* [TASK]:
Scan the entries for the word "oxide". Every line that has it should be copied.

****************

Estimates, from a fitted model

Columns: ML-estimated refractive index n; ML-estimated fusion temperature [K]; ML-estimated band gap E_g [eV]; ML-estimated volume per atom [Å³]
AsH$_{4}$Zn$_{0.9}$Sr$_{0.1}$F$_{3}$: 1.6, 479, 5.25, 11.45
SbH$_{4}$PdNCl$_{8}$: 1.9, 381, 2.11, 20.4
NdH5CSe2IO8: 1.8, 710, 3.92, 13.85
TlCsSO$_{4}$: 1.7, 833, 4.71, 19.51
BeSiAs$_{2}$: 3.2, 1697, 1.70, 18.75
CdSi$_{3}$Cl$_{2}$O$_{14}$: 1.5, 664, 6.37, 14.59
H$_{4}$AsS$_{3}$N: 2.0, 459, 2.90, 15.31
Cs$_{2}$Ba$_{2}$S$_{3}$O$_{12}$: 1.6, 1117, 7.28, 17.26
Lu2Al4O9: 1.8, 2265, 6.70, 10.45
zinc tungsten oxide Zn$_{2}$W$_{3}$O$_{8}$: 2.5, 1635, 1.81, 11.05
europium indium oxide EuInO$_{3}$: 2.1, 2117, 3.16, 13.53
praseodymium hafnium oxide Pr$_{4}$HfO$_{8}$: 2.1, 2553, 4.32, 15.23
Mg$_{0.056}$Hf$_{0.056}$Al$_{0.888}$Pb$_{0.08}$N$_{0.92}$: 2.3, 2143, 3.91, 11.57
RbAl4NiF15: 1.4, 1180, 6.45, 12.26
potassium yttrium oxide KYO$_{2}$: 1.8, 2234, 6.05, 15.93
carbon diselenide: 2.2, 288, 3.09, 29.3
HgH$_{4}$NF$_{3}$: 1.6, 467, 4.61, 10.21
iron manganese aluminum oxide Fe$_{0.2}$Mn$_{0.8}$Al$_{2}$O$_{4}$: 1.8, 1996, 4.25, 9.92
calcium rhodium fluoride Ca$_{2}$RhF$_{7}$: 1.5, 1282, 3.55, 13.26
Bi$_{0.08}$Sb$_{0.92}$TeI: 4.1, 723, 1.06, 35.3
H$_{8}$CN$_{2}$Cl$_{6}$: 1.6, 341, 5.43, 14.25
CsScGe$_{3}$O$_{8}$: 1.7, 1654, 5.14, 15.27
MgCrH$_{2}$O$_{5}$: 1.8, 847, 2.76, 10.92
BaNi(CS$_{3}$)$_{2}$: 2.3, 1070, 2.05, 20.4
Na$_{0.03}$K$_{1.97}$Mg$_{2}$S$_{3}$O$_{12}$: 1.5, 1092, 7.77, 12.96
Ba2TiSnO6: 2.2, 2186, 3.26, 13.35
potassium cadmium bromide KCdBr$_{3}$: 1.8, 703, 4.05, 30.3
thallium(I) arsenate: 2.1, 821, 2.97, 20.0
Cu$_{3}$W$_{3}$SO$_{12}$: 2.4, 1089, 1.91, 12.50
lithium zinc fluoride LiZnF$_{3}$: 1.5, 1024, 7.84, 10.26
NaZnAgMoO$_{5}$: 2.0, 1032, 3.03, 13.76
Li$_{2}$Ni(CO$_{3}$)$_{2}$: 1.7, 1117, 4.43, 9.43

****************

* [TASK SOLUTION]:
zinc tungsten oxide Zn$_{2}$W$_{3}$O$_{8}$: 2.5, 1635, 1.81, 11.05
europium indium oxide EuInO$_{3}$: 2.1, 2117, 3.16, 13.53
praseodymium hafnium oxide Pr$_{4}$HfO$_{8}$: 2.1, 2553, 4.32, 15.23
potassium yttrium oxide KYO$_{2}$: 1.8, 2234, 6.05, 15.93
iron manganese aluminum oxide Fe$_{0.2}$Mn$_{0.8}$Al$_{2}$O$_{4}$: 1.8, 1996, 4.25, 9.92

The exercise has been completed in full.